**What you need to do**
Reproduce every record exactly as given.

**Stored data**
Formula	Symmetry	Case	Method	Result
MgAg5Zn4	P4/mmm	-	r2SCAN meta-GGA	interband contribution to ε2 at 0.5 eV 53; interband contribution to ε2 at 0.75 eV 12; interband contribution to ε2 at 1 eV 4.5; interband contribution to ε2 at 1.25 eV 2.2; interband contribution to ε2 at 1.5 eV 1.3; interband contribution to ε2 at 2 eV 5.9
Ca₄Mg₃Ir₂	C2/m, #12	-	r2SCAN meta-GGA	ρλ figure of merit along the worst transport axis 32.9 ×10⁻¹⁶ Ω m²
SrCoNi₂	R3̄m, #166	-	r2SCAN meta-GGA	bare intraband plasma frequency ħω_p 3.97 eV; minimum unscreened ħω_p over polarizations 2.42 eV; lowest bulk plasmon energy 7.33 eV; localized surface plasmon resonance quality factor −ε1/ε2 at 633 nm 0.17; percentage of solar radiation absorbed by an opaque slab 44 %; luminous transmittance T_lum for a 10 nm thin film 35 %
NbSn₃	Imm2, #44	-	r2SCAN meta-GGA	interband contribution to ε2 at 0.5 eV 22; interband contribution to ε2 at 0.75 eV 16; interband contribution to ε2 at 1 eV 17; interband contribution to ε2 at 1.25 eV 19; interband contribution to ε2 at 1.5 eV 19; interband contribution to ε2 at 2 eV 29
Ba₃Al₁₀GeO₂₀	C2/m, #12	-	r2SCAN meta-GGA	shear modulus of elasticity 73.3 GPa; modulus of elasticity 186 GPa; ν 0.27; calculated density 4.27 g/cm^3; bulk modulus of elasticity 136 GPa; A^U 0.22
PuTe₂Se	Cmcm, #63	-	r2SCAN+rVV10	net magnetization 0.00 Bohr magnetons per atom
Y₃RuSi₂	Pnma, #62	99Ru Mössbauer effect	r2SCAN meta-GGA	Ru isomer shift relative to Ru metal -0.03 mm/s; Mössbauer quadrupole coupling of ruthenium 1.04 mm/s; Vzz(Ru) 13.4 ×10²¹ V/m²; Ru quadrupolar asymmetry parameter ηQ 0.08
C30H28N2S16	P-1	-	r2SCAN+rVV10	distance to the convex hull 217 meV/atom; cohesive energy (E_coh) 4.60 eV per atom; calculated density 1.68 g/cm^3
CH₃CoNa₃O₇P₂	P2₁/m, #11	-	r2SCAN+rVV10	hole effective mass along b 8.9 mₑ
Cs₂SrPbSb₂	Ibam, #72	-	r2SCAN+rVV10	shortest Pb–Sb bond length 3.26 angstrom; shortest Sr–Sb bond length 3.30 angstrom; shortest Cs–Sb bond length 3.89 angstrom
CuMn₄GaSe₈	F4̄3m, #216	-	r2SCAN meta-GGA	electron occupation of the 4p subshell per gallium atom 1.7; electron occupation of the 4p subshell per selenium atom 4.7; barycentre of the filled part of the Se 4p band referenced to the Fermi energy -3.35 eV
Ta₃O₇F	Cmmm, #65	-	r2SCAN meta-GGA	hole effective mass along the c axis 1.4 mₑ; hole mass along the a-axis 2.3 mₑ; hole effective mass along b 5.8 mₑ
Ga₂TeS₂	I4₁md, #109	-	r2SCAN+rVV10 shifted to the HSE06 gap	long-wavelength refractive index 2.49; ε∞ 6.22; refractive index n (λ = 589 nm) 2.66; optical birefringence (λ → ∞) 0.024; birefringence (λ = 589 nm) 0.018; Abbe number 12
C₂₀H₄₀CuN₆O₆	P1̄, #2	-	r2SCAN+rVV10	NV (300 K) 8.1e+20 per cm³; VB1–VB2 splitting in the spin channel of the VBM 0.74 eV; energy distance to the opposite-spin VBM 0.43 eV
Hf₃Zr₃CuSb₂	P6̄2m, #189	-	r2SCAN meta-GGA	average Bader charge of Hf 0.90 e; average Bader charge of Zr 1.04 e; average Bader charge of Cu -2.09 e; average Bader charge of Sb -1.86 e
Fe2NiZn	P4mm	-	r2SCAN meta-GGA	shortest Fe–Ni bond length 2.49 angstrom; shortest Ni–Zn bond length 2.51 angstrom; NN Fe–Fe separation 2.55 angstrom
Pt₇InSn₂Bi₂	I4/mmm, #139	-	r2SCAN meta-GGA	Vzz(Sn) -21.1 ×10²¹ V/m²; Sn quadrupolar asymmetry parameter ηQ 0.00; Vzz(Bi) -9.82 ×10²¹ V/m²; Bi quadrupolar asymmetry parameter ηQ 0.00; absolute value of the nuclear quadrupole coupling constant of bismuth 100 MHz; Bi NQR frequency ν_NQR (highest line) 16.7 MHz
Na₂AgInF₆	R3, #146	-	r2SCAN meta-GGA	incompressibility 47 GPa
Cd₂P₃I	C2/c, #15	-	r2SCAN + SOC	valence-band spin splitting 0.00 meV; spin-splitting parameter α of the valence band 0.00 eV Å; conduction-band spin splitting 0.00 meV; coefficient α of the linear-in-k spin splitting in the conduction band 0.00 eV Å
MgZrAuZn	F-43m	-	r2SCAN meta-GGA	calculated bandgap energy 0.00 eV
LaCoZn2	Cmcm	-	r2SCAN meta-GGA	formation energy from the elements -0.21 eV per atom
Ag₂Cu₂TiS₄	I4̄2m, #121	-	r2SCAN + SOC	valence-band spin splitting 17 meV; conduction-band spin splitting 4 meV
Sr2MnBr6	P21/c	-	r2SCAN+U+rVV10 shifted to the HSE06 gap	direct optical absorption onset E_onset at 1 μm⁻¹ 5.07 eV; calculated blueshift of the absorption onset from the bandgap 0.30 eV; direct optical absorption onset E_onset at 10 μm⁻¹ 5.80 eV; direct absorption coefficient at 589 nm 0.00 per μm; theoretical maximum power conversion efficiency of a 0.5 μm thick solar cell from direct absorption 0.0 %
IrNb3S8	C2/c	-	HSE06 hybrid DFT	calculated bandgap energy 0.00 eV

**Solution to the exercise**
Formula	Symmetry	Case	Method	Result
MgAg5Zn4	P4/mmm	-	r2SCAN meta-GGA	interband contribution to ε2 at 0.5 eV 53; interband contribution to ε2 at 0.75 eV 12; interband contribution to ε2 at 1 eV 4.5; interband contribution to ε2 at 1.25 eV 2.2; interband contribution to ε2 at 1.5 eV 1.3; interband contribution to ε2 at 2 eV 5.9
Ca₄Mg₃Ir₂	C2/m, #12	-	r2SCAN meta-GGA	ρλ figure of merit along the worst transport axis 32.9 ×10⁻¹⁶ Ω m²
SrCoNi₂	R3̄m, #166	-	r2SCAN meta-GGA	bare intraband plasma frequency ħω_p 3.97 eV; minimum unscreened ħω_p over polarizations 2.42 eV; lowest bulk plasmon energy 7.33 eV; localized surface plasmon resonance quality factor −ε1/ε2 at 633 nm 0.17; percentage of solar radiation absorbed by an opaque slab 44 %; luminous transmittance T_lum for a 10 nm thin film 35 %
NbSn₃	Imm2, #44	-	r2SCAN meta-GGA	interband contribution to ε2 at 0.5 eV 22; interband contribution to ε2 at 0.75 eV 16; interband contribution to ε2 at 1 eV 17; interband contribution to ε2 at 1.25 eV 19; interband contribution to ε2 at 1.5 eV 19; interband contribution to ε2 at 2 eV 29
Ba₃Al₁₀GeO₂₀	C2/m, #12	-	r2SCAN meta-GGA	shear modulus of elasticity 73.3 GPa; modulus of elasticity 186 GPa; ν 0.27; calculated density 4.27 g/cm^3; bulk modulus of elasticity 136 GPa; A^U 0.22
PuTe₂Se	Cmcm, #63	-	r2SCAN+rVV10	net magnetization 0.00 Bohr magnetons per atom
Y₃RuSi₂	Pnma, #62	99Ru Mössbauer effect	r2SCAN meta-GGA	Ru isomer shift relative to Ru metal -0.03 mm/s; Mössbauer quadrupole coupling of ruthenium 1.04 mm/s; Vzz(Ru) 13.4 ×10²¹ V/m²; Ru quadrupolar asymmetry parameter ηQ 0.08
C30H28N2S16	P-1	-	r2SCAN+rVV10	distance to the convex hull 217 meV/atom; cohesive energy (E_coh) 4.60 eV per atom; calculated density 1.68 g/cm^3
CH₃CoNa₃O₇P₂	P2₁/m, #11	-	r2SCAN+rVV10	hole effective mass along b 8.9 mₑ
Cs₂SrPbSb₂	Ibam, #72	-	r2SCAN+rVV10	shortest Pb–Sb bond length 3.26 angstrom; shortest Sr–Sb bond length 3.30 angstrom; shortest Cs–Sb bond length 3.89 angstrom
CuMn₄GaSe₈	F4̄3m, #216	-	r2SCAN meta-GGA	electron occupation of the 4p subshell per gallium atom 1.7; electron occupation of the 4p subshell per selenium atom 4.7; barycentre of the filled part of the Se 4p band referenced to the Fermi energy -3.35 eV
Ta₃O₇F	Cmmm, #65	-	r2SCAN meta-GGA	hole effective mass along the c axis 1.4 mₑ; hole mass along the a-axis 2.3 mₑ; hole effective mass along b 5.8 mₑ
Ga₂TeS₂	I4₁md, #109	-	r2SCAN+rVV10 shifted to the HSE06 gap	long-wavelength refractive index 2.49; ε∞ 6.22; refractive index n (λ = 589 nm) 2.66; optical birefringence (λ → ∞) 0.024; birefringence (λ = 589 nm) 0.018; Abbe number 12
C₂₀H₄₀CuN₆O₆	P1̄, #2	-	r2SCAN+rVV10	NV (300 K) 8.1e+20 per cm³; VB1–VB2 splitting in the spin channel of the VBM 0.74 eV; energy distance to the opposite-spin VBM 0.43 eV
Hf₃Zr₃CuSb₂	P6̄2m, #189	-	r2SCAN meta-GGA	average Bader charge of Hf 0.90 e; average Bader charge of Zr 1.04 e; average Bader charge of Cu -2.09 e; average Bader charge of Sb -1.86 e
Fe2NiZn	P4mm	-	r2SCAN meta-GGA	shortest Fe–Ni bond length 2.49 angstrom; shortest Ni–Zn bond length 2.51 angstrom; NN Fe–Fe separation 2.55 angstrom
Pt₇InSn₂Bi₂	I4/mmm, #139	-	r2SCAN meta-GGA	Vzz(Sn) -21.1 ×10²¹ V/m²; Sn quadrupolar asymmetry parameter ηQ 0.00; Vzz(Bi) -9.82 ×10²¹ V/m²; Bi quadrupolar asymmetry parameter ηQ 0.00; absolute value of the nuclear quadrupole coupling constant of bismuth 100 MHz; Bi NQR frequency ν_NQR (highest line) 16.7 MHz
Na₂AgInF₆	R3, #146	-	r2SCAN meta-GGA	incompressibility 47 GPa
Cd₂P₃I	C2/c, #15	-	r2SCAN + SOC	valence-band spin splitting 0.00 meV; spin-splitting parameter α of the valence band 0.00 eV Å; conduction-band spin splitting 0.00 meV; coefficient α of the linear-in-k spin splitting in the conduction band 0.00 eV Å
MgZrAuZn	F-43m	-	r2SCAN meta-GGA	calculated bandgap energy 0.00 eV
LaCoZn2	Cmcm	-	r2SCAN meta-GGA	formation energy from the elements -0.21 eV per atom
Ag₂Cu₂TiS₄	I4̄2m, #121	-	r2SCAN + SOC	valence-band spin splitting 17 meV; conduction-band spin splitting 4 meV
Sr2MnBr6	P21/c	-	r2SCAN+U+rVV10 shifted to the HSE06 gap	direct optical absorption onset E_onset at 1 μm⁻¹ 5.07 eV; calculated blueshift of the absorption onset from the bandgap 0.30 eV; direct optical absorption onset E_onset at 10 μm⁻¹ 5.80 eV; direct absorption coefficient at 589 nm 0.00 per μm; theoretical maximum power conversion efficiency of a 0.5 μm thick solar cell from direct absorption 0.0 %
IrNb3S8	C2/c	-	HSE06 hybrid DFT	calculated bandgap energy 0.00 eV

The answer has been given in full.